Exercise aim: Which lines should be repeated? Exactly the one containing "1.746 Bohr magnetons." and every line after it through the end of the entries below.

Stored items:
DFT results

We ran PET-MAD-S 1.6 (machine-learned potential) on cubic BeMg3Po4 (#215) and found that its bulk modulus B_0 is 34 GPa.
When an Al_Zn center in rhombohedral intermetallic Mg4Au2Zn (#166) (1 in 7) is calculated with PBEsol, the density of electronic states g(E) within roughly 0.4 eV on either side of the Fermi level is 0.292 states/eV per atom.
We ran r2SCAN on a tetragonal intermetallic Ti4RhPd(101) slab (#123) (11.6 Å film) and found that its surface energy is 2.29 J m-2.
We ran PBEsol on La substituting for Ba in BaPt2Ga2 (I4/mmm) (1 in 5) and found that its density of electronic states g(E) within roughly 0.4 eV on either side of the Fermi level is 0.575 states/eV per atom.
When a Ba_Sr center in hexagonal strontium silver silicide SrAgSi (#194) (1 in 8) is calculated with r2SCAN, the cell parameter a is 4.349 angstrom, the lattice constant c is 9.384 angstrom, the doped-site bond distance d_avg, averaged over the 12 nearest neighbours is 3.476 angstrom and the volume change per atom is 1.389 %.
When a V_Pd^{×} center in orthorhombic radium palladium oxide RaPdO2 (#63) (32-atom cell) is calculated with r²SCANh (remark: doubtful: the moment doesn't fit the electron count, so bands are partly filled on this k-mesh), the calculated widest band gap in the vicinity of the Fermi level is 1.126 eV, the calculated HOMO-LUMO energy gap ΔE_HL is 0.000 eV, the net spin magnetisation per cell is 1 Bohr magnetons and the maximum site-projected spin moment is 0.287 Bohr magnetons.
We ran MACE-MPA-0 (machine-learned potential) on a Zr_Fe^{×} center in hexagonal zirconium iron germanide Zr2Fe3Ge (#194) (36-atom cell, from the pure elements) and found that its E_f is 1.49 eV.
We ran HSE12 on orthorhombic intermetallic Ru3Ir (#59) and found that its density of electronic states g(E) within roughly 0.2 eV on either side of the Fermi level is 0.589 states/eV per atom.
When a monoclinic intermetallic Co2AgCu2Al5(010) slab (#8) (6.0 Å film) is calculated with r2SCAN, the density of electronic states g(E) within roughly 0.2 eV on either side of the Fermi level is 0.500 states/eV per atom.
We ran HSE06 on a (010)-oriented surface of monoclinic scandium(III) telluride (Sc2Te3) (#11) (6.1 Å film) and found that its EA is 4.09 eV.
When monoclinic tantalum tungsten carbide Ta4WC5 (#12) is calculated with vdW-DF3-opt2, the density of electronic states g(E) within roughly 0.2 eV on either side of the Fermi level is 0.332 states/eV per atom.
We ran HSE06 on a V_La^{×} center (next to 4 Bi and 8 La) in tetragonal intermetallic La6AlBi (#123) (32-atom cell) and found that its density of electronic states g(E) within roughly 0.4 eV on either side of the Fermi level is 1.024 states/eV per atom.
When a Sc_Ge center in rhombohedral GeBi2Te4 (#166) (1 in 4) is calculated with r2SCAN (remark: doubtful: it includes the strain energy of another functional's geometry), the substitution energy is -2.61 eV.
We ran r²SCAN+rVV10 on monoclinic intermetallic Ta12FeOsRu2 (#8) and found that its density of electronic states g(E) within roughly 0.4 eV on either side of the Fermi level is 0.577 states/eV per atom.
When an In_Sn center in orthorhombic intermetallic Y5Ga2Sn (#69) (1 in 4) is calculated with HSE06, the density of electronic states g(E) within roughly 0.4 eV on either side of the Fermi level is 0.692 states/eV per atom.
When trigonal potassium lithium lutetium antimonide KLi2LuSb2 (#164) is calculated with PBEsol, the bulk modulus B_0 is 28 GPa.
We ran PBEsol on a rhombohedral lanthanum iron tin oxide La2FeSnO6(11-20) slab (#148) (5.8 Å film) (remark: not the ground state) and found that its maximum site-projected spin moment is 3.301 Bohr magnetons.
We ran optB86b-vdW on hexagonal calcium scandium boride CaScB4 (#191) and found that its density of electronic states g(E) within roughly 0.2 eV on either side of the Fermi level is 0.226 states/eV per atom.
We ran LDA on a rhombohedral rubidium lanthanum sulfide RbLaS2(11-20) slab (#166) (4.3 Å film) (remark: doubtful: it includes the strain energy of another functional's geometry) and found that its surface energy is 0.60 J m-2.
We ran SCAN+rVV10 on the (001) surface of SrMg4Ag2 (P42/mnm) (6.8 Å film) (remark: doubtful: it includes the strain energy of another functional's geometry) and found that its surface energy is 0.94 J m-2.
When a 2D sheet of rhombohedral germanium phosphide (GeP) (#160) (2 layers) is calculated with rVV10, the cleavage energy E_cl is 0.40 J m-2.
We ran HSE06 on GaAl2B2P3N2 (Imm2) and found that its calculated energy gap is 0.00 eV.
We ran DD-RSH-CAM on Cu3NbSe3Te (R3m) and found that its calculated widest band gap in the vicinity of the Fermi level is 2.155 eV and its calculated HOMO-LUMO energy gap ΔE_HL is 2.155 eV.
We ran r2SCAN on a V_Fe^{×} center in cubic iron zirconium fluoride FeZrF6 (#225) (32-atom cell) and found that its net spin magnetisation per cell is 14 Bohr magnetons and its maximum site-projected spin moment is 4.036 Bohr magnetons.
We ran r2SCAN on TaCoCuAl (P4mm) and found that its density of electronic states g(E) within roughly 0.2 eV on either side of the Fermi level is 0.575 states/eV per atom and its mean Fermi velocity ⟨v_F⟩ is 3.787 10⁵ m/s.
We ran BEEF-vdW on a hexagonal SnTi4C2P(11-20) slab (#187) (7.9 Å film) and found that its work function φ is 4.18 eV.
We ran r²SCAN+rVV10 on a tetragonal intermetallic RuCu2Al3(101) slab (#123) (14.2 Å film) and found that its surface energy is 2.31 J m-2.
We ran BLYP on a monoclinic lanthanum gallium silicide La3GaSi(100) slab (#11) (13.7 Å film) (remark: doubtful: it includes the strain energy of another functional's geometry) and found that its surface energy is 0.73 J m-2.
We ran r²SCAN+rVV10 on a Mn_Cr center in tetragonal scandium chromium oxide ScCrO4 (#141) (1 in 6) and found that its density of electronic states g(E) within roughly 0.4 eV on either side of the Fermi level is 0.272 states/eV per atom, its spin polarization around the Fermi energy is 99.45 %, its net spin magnetisation per cell is 7 Bohr magnetons and its maximum site-projected spin moment is 1.573 Bohr magnetons.
When a V_Ni^{×} center (site 2 of 5) in tetragonal intermetallic NbNi14Zn (#123) (32-atom cell) is calculated with PBEsol+DMFT, the largest persistent d-electron local moment in the paramagnet is 0.332 Bohr magnetons and the largest equal-time local magnetic moment of any d shell is 1.746 Bohr magnetons.
When an orthorhombic ordered Cd0.2Zn0.8Se0.6Te0.4(010) slab (#44) (8.4 Å film) is calculated with r2SCAN, the calculated energy gap is 1.66 eV.
We ran HISS on a slab cut parallel to the (100) plane of intermetallic MgHfBi (about 11 Å thick ({110} on the underlying tetragonal axes), with Hg for the outermost Mg) and found that its density of electronic states g(E) within roughly 0.2 eV on either side of the Fermi level is 0.280 states/eV per atom.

Answer for the task:
When a V_Ni^{×} center (site 2 of 5) in tetragonal intermetallic NbNi14Zn (#123) (32-atom cell) is calculated with PBEsol+DMFT, the largest persistent d-electron local moment in the paramagnet is 0.332 Bohr magnetons and the largest equal-time local magnetic moment of any d shell is 1.746 Bohr magnetons.
When an orthorhombic ordered Cd0.2Zn0.8Se0.6Te0.4(010) slab (#44) (8.4 Å film) is calculated with r2SCAN, the calculated energy gap is 1.66 eV.
We ran HISS on a slab cut parallel to the (100) plane of intermetallic MgHfBi (about 11 Å thick ({110} on the underlying tetragonal axes), with Hg for the outermost Mg) and found that its density of electronic states g(E) within roughly 0.2 eV on either side of the Fermi level is 0.280 states/eV per atom.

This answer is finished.